=== ACTIVITY ===
Copy all of the records below verbatim.

───── RECORDS FOR THIS EXERCISE ─────

First-principles data

Ag1 Cl5 Na4 [C2/m], Te_Cl center (site 2 of 3), 1 in 15; optB88-vdW; total spin magnetic moment of the cell: 1 μB; largest atomic spin magnetic moment: 0.740 μB
Ir1 P1 Zr1 [Pnma], (100)-oriented surface, 16.2 Å film; PBEsol; DOS near E_F (about ±0.2 eV): 0.330 states/eV per atom
FeNi5 [Cmmm]; HSEsol; DOS near E_F (about ±0.2 eV): 0.276 states/eV per atom; spin polarisation near the Fermi level: -29.49 %; largest atomic spin magnetic moment: 3.437 μB
Co4 Ni1 [Immm], (001)-oriented surface, 18.3 Å film; LDA (VWN); net magnetic moment μ: 1.4 μB/atom
Mg1 Ni2 Ta1 [P4/mmm], (110)-oriented surface, 4.3 Å film; r2SCAN; mean NN distance: 2.429 Å; vertical distance between the film's topmost and bottommost nuclei: 2.219 Å; min. internuclear distance: 2.344 Å
Ge2 La1 Mg1 Rh1 [I-4m2], Ba_La center, 1 in 5; PBEsol; DOS near E_F (about ±0.4 eV): 0.584 states/eV per atom
Al1 Ga4 N5 [Imm2], As_N center (next to 4 Ga), 1 in 25; PBEsol+D3 (remark: doubtful: it includes the strain energy of another functional's geometry); energy of substitution: 3.6 eV
Ag1 Al8 Y2 [Cmmm], Zn_Al center (site 2 of 3), 1 in 24; PBEsol; DOS near E_F (about ±0.4 eV): 0.330 states/eV per atom
Nb2 S8 Sn1 Ti1 [Cm], sheet, 1 layer; HSE06+D3(BJ); DOS near E_F (about ±0.2 eV): 0.258 states/eV per atom
N2 Sc3 Sn1 [P63/mmc], neutral Sc_Sn center, 36-atom cell; r2SCAN; mean outward relaxation of the nearest neighbours around the defect: 0.026 Å; maximum host-atom displacement: 0.086 Å
CrRh2Sn [I4/mmm], neutral Rh-on-Sn antisite, 32-atom cell; r2SCAN; spin polarisation near the Fermi level: -8.65 %; total spin magnetic moment of the cell: 2.091 μB; largest atomic spin magnetic moment: 3.260 μB
SnO (stannous oxide) [Pca21], sheet, 2 layers; HSE06; electron affinity (EA): 2.7 eV; vs observed: SnO (P4/nmm): electron affinity 3.8 eV (printed film about 4 nm thick, UPS)
Hf3ZrRh2 [P4mm], Ta substituting for Hf (next to 5 Hf, 4 Rh and 4 Zr), 1 in 12; r²SCAN+SOC; DOS near E_F (about ±0.4 eV): 0.681 states/eV per atom
Nb2 O8 Ru1 W1 [Cmmm], (010)-oriented surface, 6.9 Å film; r²SCAN+rVV10; DOS near E_F (about ±0.2 eV): 0.489 states/eV per atom
Ga2 P1 Sb1 [Pmn21]; PBEsol+D3(BJ); volume per atom: 24 A^3/atom
Ag1 Cu3 Hg3 Pt1 [Pmmm]; SevenNet-0 (machine-learned potential); Voigt–Reuss–Hill shear modulus: 12.49 GPa; E_VRH: 36.05 GPa; frequency of the highest optical mode at Γ in the computed cell: 150.5 cm^-1; VRH Poisson's ratio: 0.444; isotropic aggregate V_P: 3.032 km/s; polycrystalline transverse sound velocity: 0.966 km/s
In6 O12 W1 [R-3], N_O center (4-fold site), 8.33% N; AM05; total spin magnetic moment of the cell: 1 μB; largest atomic spin magnetic moment: 0.611 μB
Cu3 S4 Sb1 [Pmn21], Co_Cu center (site 1 of 2), 1 in 12; HSE06; energy of substitution: 1.7 eV
YZrGe [P4/nmm], (100) surface, 8.3 Å film; HSE12s; DOS near E_F (about ±0.2 eV): 0.848 states/eV per atom
MgZn2S3 [P31m], neutral S-on-Zn antisite (site 2 of 2), 36-atom cell; r2SCAN; mean outward relaxation of the nearest neighbours around the defect: 0.114 Å; maximum host-atom displacement: 0.280 Å
Cl1 H1 S1 Zr1 [R3m], neutral Cl_S center, 28-atom cell; HSE06+D3(BJ); calculated largest spacing between adjacent energy levels near the Fermi level: 3.109 eV; calculated energy separation between the highest filled and lowest empty states: 0.000 eV
Cr4 Mo1 [I4/m], (100)-oriented surface, 12.9 Å film; PBEsol; calculated electronic band gap: 0.0 eV
Al1 Ga1 Mg1 Te4 [C2]; HSE06; hole conductivity effective mass (directional harmonic mean): 0.658 mₑ; mixing energy relative to MgGa2Te4 and MgAl2Te4 in the I-4 structure: 1.258 meV per atom
Hf2 N1 Ni1 Zn1 [P4/nmm], (100)-oriented surface, 6.8 Å film; r2SCAN; DOS near E_F (about ±0.2 eV): 0.564 states/eV per atom
O4 Pu1 Sr1 [R-3m], (11-20)-oriented surface, 5.8 Å film; LDA+U (remark: doubtful); DOS near E_F (about ±0.2 eV): 0.677 states/eV per atom; spin polarisation near the Fermi level: 42.06 %
Ba3 Ca2 Sr1 [P4/mmm]; WC; ΔE_f: 0.0 eV/atom
D019 Co3Pt [P63/mmc], (0001) surface, 4.1 Å film; r²SCAN+rVV10; E_surf: 2.4 J m⁻²
Cu4 Ge4 Sc3 [Immm], Li_Cu center, 25% Li; LDA; DOS near E_F (about ±0.4 eV): 0.274 states/eV per atom
rock-salt indium(III) arsenide, (110)-oriented surface, 4.0 Å film; r2SCAN; E_surf: 0.5 J m⁻²; vs observed: InAs (F-43m): surface energy 0.43 J/m² (single crystal, (110) face, indentation)
In2 Pt3 [P63/mmc], Hf_In center (site 2 of 3), 1 in 16; SG4 (remark: doubtful: it includes the strain energy of another functional's geometry); energy of substitution: -1.0 eV
Au1 In4 Rh1 [P4/mmm]; PBEsol (remark: without LO-TO splitting); highest optical phonon frequency at Γ: 181 cm^-1
Au9 Bi2 In3 Sb1 [R3]; r2SCAN; calculated electronic band gap: 0.0 eV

─────

=== OUTPUT OF THE EXERCISE ===
First-principles data

Ag1 Cl5 Na4 [C2/m], Te_Cl center (site 2 of 3), 1 in 15; optB88-vdW; total spin magnetic moment of the cell: 1 μB; largest atomic spin magnetic moment: 0.740 μB
Ir1 P1 Zr1 [Pnma], (100)-oriented surface, 16.2 Å film; PBEsol; DOS near E_F (about ±0.2 eV): 0.330 states/eV per atom
FeNi5 [Cmmm]; HSEsol; DOS near E_F (about ±0.2 eV): 0.276 states/eV per atom; spin polarisation near the Fermi level: -29.49 %; largest atomic spin magnetic moment: 3.437 μB
Co4 Ni1 [Immm], (001)-oriented surface, 18.3 Å film; LDA (VWN); net magnetic moment μ: 1.4 μB/atom
Mg1 Ni2 Ta1 [P4/mmm], (110)-oriented surface, 4.3 Å film; r2SCAN; mean NN distance: 2.429 Å; vertical distance between the film's topmost and bottommost nuclei: 2.219 Å; min. internuclear distance: 2.344 Å
Ge2 La1 Mg1 Rh1 [I-4m2], Ba_La center, 1 in 5; PBEsol; DOS near E_F (about ±0.4 eV): 0.584 states/eV per atom
Al1 Ga4 N5 [Imm2], As_N center (next to 4 Ga), 1 in 25; PBEsol+D3 (remark: doubtful: it includes the strain energy of another functional's geometry); energy of substitution: 3.6 eV
Ag1 Al8 Y2 [Cmmm], Zn_Al center (site 2 of 3), 1 in 24; PBEsol; DOS near E_F (about ±0.4 eV): 0.330 states/eV per atom
Nb2 S8 Sn1 Ti1 [Cm], sheet, 1 layer; HSE06+D3(BJ); DOS near E_F (about ±0.2 eV): 0.258 states/eV per atom
N2 Sc3 Sn1 [P63/mmc], neutral Sc_Sn center, 36-atom cell; r2SCAN; mean outward relaxation of the nearest neighbours around the defect: 0.026 Å; maximum host-atom displacement: 0.086 Å
CrRh2Sn [I4/mmm], neutral Rh-on-Sn antisite, 32-atom cell; r2SCAN; spin polarisation near the Fermi level: -8.65 %; total spin magnetic moment of the cell: 2.091 μB; largest atomic spin magnetic moment: 3.260 μB
SnO (stannous oxide) [Pca21], sheet, 2 layers; HSE06; electron affinity (EA): 2.7 eV; vs observed: SnO (P4/nmm): electron affinity 3.8 eV (printed film about 4 nm thick, UPS)
Hf3ZrRh2 [P4mm], Ta substituting for Hf (next to 5 Hf, 4 Rh and 4 Zr), 1 in 12; r²SCAN+SOC; DOS near E_F (about ±0.4 eV): 0.681 states/eV per atom
Nb2 O8 Ru1 W1 [Cmmm], (010)-oriented surface, 6.9 Å film; r²SCAN+rVV10; DOS near E_F (about ±0.2 eV): 0.489 states/eV per atom
Ga2 P1 Sb1 [Pmn21]; PBEsol+D3(BJ); volume per atom: 24 A^3/atom
Ag1 Cu3 Hg3 Pt1 [Pmmm]; SevenNet-0 (machine-learned potential); Voigt–Reuss–Hill shear modulus: 12.49 GPa; E_VRH: 36.05 GPa; frequency of the highest optical mode at Γ in the computed cell: 150.5 cm^-1; VRH Poisson's ratio: 0.444; isotropic aggregate V_P: 3.032 km/s; polycrystalline transverse sound velocity: 0.966 km/s
In6 O12 W1 [R-3], N_O center (4-fold site), 8.33% N; AM05; total spin magnetic moment of the cell: 1 μB; largest atomic spin magnetic moment: 0.611 μB
Cu3 S4 Sb1 [Pmn21], Co_Cu center (site 1 of 2), 1 in 12; HSE06; energy of substitution: 1.7 eV
YZrGe [P4/nmm], (100) surface, 8.3 Å film; HSE12s; DOS near E_F (about ±0.2 eV): 0.848 states/eV per atom
MgZn2S3 [P31m], neutral S-on-Zn antisite (site 2 of 2), 36-atom cell; r2SCAN; mean outward relaxation of the nearest neighbours around the defect: 0.114 Å; maximum host-atom displacement: 0.280 Å
Cl1 H1 S1 Zr1 [R3m], neutral Cl_S center, 28-atom cell; HSE06+D3(BJ); calculated largest spacing between adjacent energy levels near the Fermi level: 3.109 eV; calculated energy separation between the highest filled and lowest empty states: 0.000 eV
Cr4 Mo1 [I4/m], (100)-oriented surface, 12.9 Å film; PBEsol; calculated electronic band gap: 0.0 eV
Al1 Ga1 Mg1 Te4 [C2]; HSE06; hole conductivity effective mass (directional harmonic mean): 0.658 mₑ; mixing energy relative to MgGa2Te4 and MgAl2Te4 in the I-4 structure: 1.258 meV per atom
Hf2 N1 Ni1 Zn1 [P4/nmm], (100)-oriented surface, 6.8 Å film; r2SCAN; DOS near E_F (about ±0.2 eV): 0.564 states/eV per atom
O4 Pu1 Sr1 [R-3m], (11-20)-oriented surface, 5.8 Å film; LDA+U (remark: doubtful); DOS near E_F (about ±0.2 eV): 0.677 states/eV per atom; spin polarisation near the Fermi level: 42.06 %
Ba3 Ca2 Sr1 [P4/mmm]; WC; ΔE_f: 0.0 eV/atom
D019 Co3Pt [P63/mmc], (0001) surface, 4.1 Å film; r²SCAN+rVV10; E_surf: 2.4 J m⁻²
Cu4 Ge4 Sc3 [Immm], Li_Cu center, 25% Li; LDA; DOS near E_F (about ±0.4 eV): 0.274 states/eV per atom
rock-salt indium(III) arsenide, (110)-oriented surface, 4.0 Å film; r2SCAN; E_surf: 0.5 J m⁻²; vs observed: InAs (F-43m): surface energy 0.43 J/m² (single crystal, (110) face, indentation)
In2 Pt3 [P63/mmc], Hf_In center (site 2 of 3), 1 in 16; SG4 (remark: doubtful: it includes the strain energy of another functional's geometry); energy of substitution: -1.0 eV
Au1 In4 Rh1 [P4/mmm]; PBEsol (remark: without LO-TO splitting); highest optical phonon frequency at Γ: 181 cm^-1
Au9 Bi2 In3 Sb1 [R3]; r2SCAN; calculated electronic band gap: 0.0 eV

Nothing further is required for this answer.